▶ [Your objective]: Where the records hold the string "Hill", show the whole line it sits on.

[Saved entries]
******************************

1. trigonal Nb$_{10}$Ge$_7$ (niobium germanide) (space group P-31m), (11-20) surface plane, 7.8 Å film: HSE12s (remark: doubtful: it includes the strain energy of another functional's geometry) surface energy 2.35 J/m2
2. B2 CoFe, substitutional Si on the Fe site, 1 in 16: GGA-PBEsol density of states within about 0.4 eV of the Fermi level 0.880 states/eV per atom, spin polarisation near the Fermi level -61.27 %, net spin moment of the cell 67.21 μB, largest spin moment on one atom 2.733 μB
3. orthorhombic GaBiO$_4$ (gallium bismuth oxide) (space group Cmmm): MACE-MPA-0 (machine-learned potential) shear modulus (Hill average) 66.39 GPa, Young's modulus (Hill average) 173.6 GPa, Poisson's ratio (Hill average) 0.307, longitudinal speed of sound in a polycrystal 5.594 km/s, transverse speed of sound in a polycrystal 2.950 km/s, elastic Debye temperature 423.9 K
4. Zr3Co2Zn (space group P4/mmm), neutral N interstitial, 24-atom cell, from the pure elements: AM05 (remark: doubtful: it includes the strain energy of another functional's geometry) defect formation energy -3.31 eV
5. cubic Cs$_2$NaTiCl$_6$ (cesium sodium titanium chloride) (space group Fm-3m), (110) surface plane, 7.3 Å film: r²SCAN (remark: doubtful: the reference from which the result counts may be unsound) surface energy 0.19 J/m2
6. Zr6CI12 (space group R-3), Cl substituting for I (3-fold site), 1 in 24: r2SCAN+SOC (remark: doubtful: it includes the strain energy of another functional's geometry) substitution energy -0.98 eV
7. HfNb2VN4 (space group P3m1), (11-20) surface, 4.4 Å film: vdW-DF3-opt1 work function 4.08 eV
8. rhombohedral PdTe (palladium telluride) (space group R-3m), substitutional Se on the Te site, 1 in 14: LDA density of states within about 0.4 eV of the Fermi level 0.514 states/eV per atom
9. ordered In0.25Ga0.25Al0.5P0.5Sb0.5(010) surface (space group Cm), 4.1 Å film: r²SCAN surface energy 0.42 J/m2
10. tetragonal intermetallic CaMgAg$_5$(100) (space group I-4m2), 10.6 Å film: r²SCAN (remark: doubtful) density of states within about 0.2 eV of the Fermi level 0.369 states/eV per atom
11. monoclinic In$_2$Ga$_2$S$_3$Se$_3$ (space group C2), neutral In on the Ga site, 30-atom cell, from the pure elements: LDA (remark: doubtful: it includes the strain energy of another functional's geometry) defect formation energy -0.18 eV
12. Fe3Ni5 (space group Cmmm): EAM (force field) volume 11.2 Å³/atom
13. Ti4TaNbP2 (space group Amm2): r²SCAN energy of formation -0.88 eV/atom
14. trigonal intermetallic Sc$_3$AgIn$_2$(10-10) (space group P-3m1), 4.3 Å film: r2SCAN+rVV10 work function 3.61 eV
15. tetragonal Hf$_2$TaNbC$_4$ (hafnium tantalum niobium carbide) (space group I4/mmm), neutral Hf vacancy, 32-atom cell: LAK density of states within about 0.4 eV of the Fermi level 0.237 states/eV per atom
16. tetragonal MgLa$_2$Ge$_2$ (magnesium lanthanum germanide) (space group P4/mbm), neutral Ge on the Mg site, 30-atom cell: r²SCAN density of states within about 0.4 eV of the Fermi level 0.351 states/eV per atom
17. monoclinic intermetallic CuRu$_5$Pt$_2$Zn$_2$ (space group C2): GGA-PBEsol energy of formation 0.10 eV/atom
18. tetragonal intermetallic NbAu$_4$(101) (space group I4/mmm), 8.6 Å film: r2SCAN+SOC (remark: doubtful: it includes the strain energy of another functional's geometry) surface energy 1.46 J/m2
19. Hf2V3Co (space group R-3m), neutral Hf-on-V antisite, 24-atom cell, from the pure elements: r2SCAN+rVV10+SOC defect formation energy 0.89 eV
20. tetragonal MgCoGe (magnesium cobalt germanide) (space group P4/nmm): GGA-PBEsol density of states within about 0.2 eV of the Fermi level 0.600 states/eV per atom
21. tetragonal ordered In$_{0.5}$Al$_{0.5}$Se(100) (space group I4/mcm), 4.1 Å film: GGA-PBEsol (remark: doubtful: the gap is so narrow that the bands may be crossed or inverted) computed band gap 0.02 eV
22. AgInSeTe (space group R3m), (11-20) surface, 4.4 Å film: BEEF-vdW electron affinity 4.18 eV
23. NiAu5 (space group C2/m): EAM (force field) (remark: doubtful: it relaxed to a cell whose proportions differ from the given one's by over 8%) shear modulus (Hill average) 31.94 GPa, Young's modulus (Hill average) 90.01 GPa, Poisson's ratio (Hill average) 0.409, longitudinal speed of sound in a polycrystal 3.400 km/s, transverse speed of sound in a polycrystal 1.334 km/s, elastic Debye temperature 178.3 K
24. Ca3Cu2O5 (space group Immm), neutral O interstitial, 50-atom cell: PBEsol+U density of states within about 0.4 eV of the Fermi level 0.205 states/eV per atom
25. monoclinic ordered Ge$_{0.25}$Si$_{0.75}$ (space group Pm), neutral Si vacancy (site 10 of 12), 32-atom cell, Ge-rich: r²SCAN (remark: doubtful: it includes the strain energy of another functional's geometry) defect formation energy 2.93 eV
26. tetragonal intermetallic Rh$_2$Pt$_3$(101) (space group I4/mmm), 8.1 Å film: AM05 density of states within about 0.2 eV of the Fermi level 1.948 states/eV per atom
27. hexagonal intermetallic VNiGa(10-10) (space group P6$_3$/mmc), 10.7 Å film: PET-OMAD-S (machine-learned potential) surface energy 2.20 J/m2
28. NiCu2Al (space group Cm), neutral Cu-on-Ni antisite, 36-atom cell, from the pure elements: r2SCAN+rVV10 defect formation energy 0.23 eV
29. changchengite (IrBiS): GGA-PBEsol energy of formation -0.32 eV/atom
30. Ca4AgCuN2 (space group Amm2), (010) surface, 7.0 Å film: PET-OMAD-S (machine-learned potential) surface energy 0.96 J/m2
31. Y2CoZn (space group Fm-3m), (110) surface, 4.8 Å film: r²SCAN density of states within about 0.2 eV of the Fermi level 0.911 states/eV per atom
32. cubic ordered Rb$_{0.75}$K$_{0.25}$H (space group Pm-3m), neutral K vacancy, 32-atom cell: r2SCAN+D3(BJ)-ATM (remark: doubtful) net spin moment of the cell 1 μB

******************************

▶ [Your response]:
3. orthorhombic GaBiO$_4$ (gallium bismuth oxide) (space group Cmmm): MACE-MPA-0 (machine-learned potential) shear modulus (Hill average) 66.39 GPa, Young's modulus (Hill average) 173.6 GPa, Poisson's ratio (Hill average) 0.307, longitudinal speed of sound in a polycrystal 5.594 km/s, transverse speed of sound in a polycrystal 2.950 km/s, elastic Debye temperature 423.9 K
23. NiAu5 (space group C2/m): EAM (force field) (remark: doubtful: it relaxed to a cell whose proportions differ from the given one's by over 8%) shear modulus (Hill average) 31.94 GPa, Young's modulus (Hill average) 90.01 GPa, Poisson's ratio (Hill average) 0.409, longitudinal speed of sound in a polycrystal 3.400 km/s, transverse speed of sound in a polycrystal 1.334 km/s, elastic Debye temperature 178.3 K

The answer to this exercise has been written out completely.